# Exercise:
Can the data below be echoed back word for word?

# Material provided:
========

Task: estimate the DFT-PBE result for FeCo6Pt7 (space group P4/mmm).
Answer: lattice constant a 2.700 Å, lattice constant c 26.14 Å, density 15.47 g/cm³, mean distance to the nearest neighbour 2.668 Å, shortest distance from Pt to its first shell of neighbours 2.664 Å and longest distance from Pt to its first shell of neighbours 2.700 Å

Task: estimate the DFT-r2SCAN result for Zn3CdMg2O6 (space group #47) ((001)-plane biaxial strain: -1.6%).
Answer: lattice constant a 3.006 Å, lattice constant b 4.316 Å, lattice constant c 9.324 Å, density 6.222 g/cm³, mean distance to the nearest neighbour 2.103 Å and shortest distance from O to its first shell of neighbours 2.072 Å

========

# Written answer:
Task: estimate the DFT-PBE result for FeCo6Pt7 (space group P4/mmm).
Answer: lattice constant a 2.700 Å, lattice constant c 26.14 Å, density 15.47 g/cm³, mean distance to the nearest neighbour 2.668 Å, shortest distance from Pt to its first shell of neighbours 2.664 Å and longest distance from Pt to its first shell of neighbours 2.700 Å

Task: estimate the DFT-r2SCAN result for Zn3CdMg2O6 (space group #47) ((001)-plane biaxial strain: -1.6%).
Answer: lattice constant a 3.006 Å, lattice constant b 4.316 Å, lattice constant c 9.324 Å, density 6.222 g/cm³, mean distance to the nearest neighbour 2.103 Å and shortest distance from O to its first shell of neighbours 2.072 Å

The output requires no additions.